*Description of the task*. Records follow. Copy every line with "phases".
** Provided information follows **
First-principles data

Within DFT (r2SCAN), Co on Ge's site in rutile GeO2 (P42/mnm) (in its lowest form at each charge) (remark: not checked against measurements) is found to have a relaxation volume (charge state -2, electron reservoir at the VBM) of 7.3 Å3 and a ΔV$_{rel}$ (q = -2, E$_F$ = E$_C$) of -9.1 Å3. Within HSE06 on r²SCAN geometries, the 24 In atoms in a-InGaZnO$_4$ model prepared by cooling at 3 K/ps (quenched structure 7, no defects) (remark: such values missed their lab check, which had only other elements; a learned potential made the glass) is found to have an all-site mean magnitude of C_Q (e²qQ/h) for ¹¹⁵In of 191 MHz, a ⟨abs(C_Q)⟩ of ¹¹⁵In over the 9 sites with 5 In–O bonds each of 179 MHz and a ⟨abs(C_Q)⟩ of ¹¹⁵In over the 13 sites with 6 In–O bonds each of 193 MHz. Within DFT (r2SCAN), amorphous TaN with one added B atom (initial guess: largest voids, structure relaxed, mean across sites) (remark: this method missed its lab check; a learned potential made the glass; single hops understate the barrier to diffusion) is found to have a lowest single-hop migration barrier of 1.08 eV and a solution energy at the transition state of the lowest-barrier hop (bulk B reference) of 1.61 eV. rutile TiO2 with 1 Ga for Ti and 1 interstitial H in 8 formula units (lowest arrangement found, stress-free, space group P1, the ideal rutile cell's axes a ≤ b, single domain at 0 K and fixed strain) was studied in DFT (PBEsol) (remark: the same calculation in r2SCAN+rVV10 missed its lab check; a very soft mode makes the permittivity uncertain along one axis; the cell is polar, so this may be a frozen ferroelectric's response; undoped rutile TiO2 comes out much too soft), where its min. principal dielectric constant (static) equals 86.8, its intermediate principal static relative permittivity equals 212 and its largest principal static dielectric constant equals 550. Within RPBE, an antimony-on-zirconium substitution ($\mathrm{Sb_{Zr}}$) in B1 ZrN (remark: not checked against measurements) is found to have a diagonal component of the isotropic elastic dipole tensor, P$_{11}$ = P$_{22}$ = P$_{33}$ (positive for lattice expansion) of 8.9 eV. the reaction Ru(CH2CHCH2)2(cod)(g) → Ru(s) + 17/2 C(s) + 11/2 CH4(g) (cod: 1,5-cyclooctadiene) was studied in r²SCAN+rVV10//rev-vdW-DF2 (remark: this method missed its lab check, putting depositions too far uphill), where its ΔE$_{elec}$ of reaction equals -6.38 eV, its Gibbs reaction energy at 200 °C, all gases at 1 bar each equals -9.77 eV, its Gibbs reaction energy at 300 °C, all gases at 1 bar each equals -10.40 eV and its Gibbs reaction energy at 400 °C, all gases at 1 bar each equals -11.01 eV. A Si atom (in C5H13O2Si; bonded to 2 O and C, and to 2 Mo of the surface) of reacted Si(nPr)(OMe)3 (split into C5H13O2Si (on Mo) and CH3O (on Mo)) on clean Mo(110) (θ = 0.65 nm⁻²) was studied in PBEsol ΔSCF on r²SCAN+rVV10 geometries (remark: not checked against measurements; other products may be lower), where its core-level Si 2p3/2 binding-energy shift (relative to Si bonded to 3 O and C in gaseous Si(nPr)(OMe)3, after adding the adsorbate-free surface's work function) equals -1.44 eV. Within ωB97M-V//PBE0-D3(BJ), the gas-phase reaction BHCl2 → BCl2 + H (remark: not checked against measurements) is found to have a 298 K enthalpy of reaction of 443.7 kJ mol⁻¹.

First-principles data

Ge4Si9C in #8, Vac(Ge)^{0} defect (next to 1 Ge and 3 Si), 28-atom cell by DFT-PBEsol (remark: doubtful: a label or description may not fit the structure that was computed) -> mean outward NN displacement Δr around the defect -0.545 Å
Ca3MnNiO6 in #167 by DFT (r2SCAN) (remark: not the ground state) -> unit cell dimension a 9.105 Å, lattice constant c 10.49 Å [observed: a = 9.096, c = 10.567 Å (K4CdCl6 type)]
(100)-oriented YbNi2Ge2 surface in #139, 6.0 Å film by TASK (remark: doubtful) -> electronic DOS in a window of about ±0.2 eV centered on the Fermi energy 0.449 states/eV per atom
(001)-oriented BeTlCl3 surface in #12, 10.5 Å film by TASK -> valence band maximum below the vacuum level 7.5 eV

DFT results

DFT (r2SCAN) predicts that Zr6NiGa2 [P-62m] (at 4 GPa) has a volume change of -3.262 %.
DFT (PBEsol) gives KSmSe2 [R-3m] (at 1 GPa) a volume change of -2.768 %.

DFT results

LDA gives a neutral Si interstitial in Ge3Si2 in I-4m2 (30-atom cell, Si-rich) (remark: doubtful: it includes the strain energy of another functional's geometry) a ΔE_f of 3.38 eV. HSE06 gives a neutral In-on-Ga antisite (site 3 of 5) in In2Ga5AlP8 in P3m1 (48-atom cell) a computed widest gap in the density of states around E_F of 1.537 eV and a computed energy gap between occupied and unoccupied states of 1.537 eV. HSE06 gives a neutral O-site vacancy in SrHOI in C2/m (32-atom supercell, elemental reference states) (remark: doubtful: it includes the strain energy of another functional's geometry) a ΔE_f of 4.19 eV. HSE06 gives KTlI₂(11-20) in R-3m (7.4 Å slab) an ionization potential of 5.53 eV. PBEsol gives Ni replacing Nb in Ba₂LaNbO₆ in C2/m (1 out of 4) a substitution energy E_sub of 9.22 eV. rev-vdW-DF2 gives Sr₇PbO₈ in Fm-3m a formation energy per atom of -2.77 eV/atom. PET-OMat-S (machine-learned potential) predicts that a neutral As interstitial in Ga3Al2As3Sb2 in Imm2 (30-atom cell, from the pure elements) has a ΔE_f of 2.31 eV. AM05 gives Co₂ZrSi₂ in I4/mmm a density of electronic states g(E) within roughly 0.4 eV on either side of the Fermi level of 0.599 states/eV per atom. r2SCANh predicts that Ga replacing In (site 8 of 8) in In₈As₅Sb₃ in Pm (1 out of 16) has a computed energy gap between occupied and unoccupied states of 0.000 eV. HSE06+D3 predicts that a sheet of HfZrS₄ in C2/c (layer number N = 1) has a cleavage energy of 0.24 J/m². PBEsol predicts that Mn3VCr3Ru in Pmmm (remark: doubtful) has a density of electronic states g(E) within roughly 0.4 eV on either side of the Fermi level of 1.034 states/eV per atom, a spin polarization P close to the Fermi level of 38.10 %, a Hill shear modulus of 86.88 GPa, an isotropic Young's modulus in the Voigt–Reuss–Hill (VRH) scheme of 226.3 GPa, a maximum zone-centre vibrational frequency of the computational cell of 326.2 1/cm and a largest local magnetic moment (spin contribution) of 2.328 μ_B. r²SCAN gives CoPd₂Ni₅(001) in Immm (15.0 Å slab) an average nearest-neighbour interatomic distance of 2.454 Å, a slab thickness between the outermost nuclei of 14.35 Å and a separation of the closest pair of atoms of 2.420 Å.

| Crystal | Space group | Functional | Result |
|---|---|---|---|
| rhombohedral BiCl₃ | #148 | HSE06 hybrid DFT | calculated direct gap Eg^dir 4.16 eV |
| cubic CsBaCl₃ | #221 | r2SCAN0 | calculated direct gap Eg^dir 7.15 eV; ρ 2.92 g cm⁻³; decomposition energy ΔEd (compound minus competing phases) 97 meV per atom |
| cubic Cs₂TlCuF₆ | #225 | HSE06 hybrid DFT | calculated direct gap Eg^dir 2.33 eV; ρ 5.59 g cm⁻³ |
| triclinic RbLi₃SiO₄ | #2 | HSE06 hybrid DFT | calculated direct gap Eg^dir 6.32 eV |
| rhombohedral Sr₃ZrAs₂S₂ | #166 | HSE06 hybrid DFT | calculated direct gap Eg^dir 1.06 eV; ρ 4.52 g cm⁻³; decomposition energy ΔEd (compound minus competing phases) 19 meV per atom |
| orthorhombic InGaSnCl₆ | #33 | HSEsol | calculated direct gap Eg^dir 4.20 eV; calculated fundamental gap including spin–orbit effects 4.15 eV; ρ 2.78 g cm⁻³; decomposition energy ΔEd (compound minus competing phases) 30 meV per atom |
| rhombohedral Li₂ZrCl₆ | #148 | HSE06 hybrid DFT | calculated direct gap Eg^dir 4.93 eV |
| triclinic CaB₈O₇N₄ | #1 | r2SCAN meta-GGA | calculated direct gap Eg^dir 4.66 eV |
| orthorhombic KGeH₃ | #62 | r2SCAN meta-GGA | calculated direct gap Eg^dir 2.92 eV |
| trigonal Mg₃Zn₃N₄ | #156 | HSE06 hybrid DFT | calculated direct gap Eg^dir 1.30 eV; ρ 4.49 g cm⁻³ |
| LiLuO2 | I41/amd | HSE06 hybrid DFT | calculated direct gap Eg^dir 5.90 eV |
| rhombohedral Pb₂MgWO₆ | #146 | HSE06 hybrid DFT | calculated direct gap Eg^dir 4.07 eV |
** End of Provided information **
*Completed exercise*.
| cubic CsBaCl₃ | #221 | r2SCAN0 | calculated direct gap Eg^dir 7.15 eV; ρ 2.92 g cm⁻³; decomposition energy ΔEd (compound minus competing phases) 97 meV per atom |
| rhombohedral Sr₃ZrAs₂S₂ | #166 | HSE06 hybrid DFT | calculated direct gap Eg^dir 1.06 eV; ρ 4.52 g cm⁻³; decomposition energy ΔEd (compound minus competing phases) 19 meV per atom |
| orthorhombic InGaSnCl₆ | #33 | HSEsol | calculated direct gap Eg^dir 4.20 eV; calculated fundamental gap including spin–orbit effects 4.15 eV; ρ 2.78 g cm⁻³; decomposition energy ΔEd (compound minus competing phases) 30 meV per atom |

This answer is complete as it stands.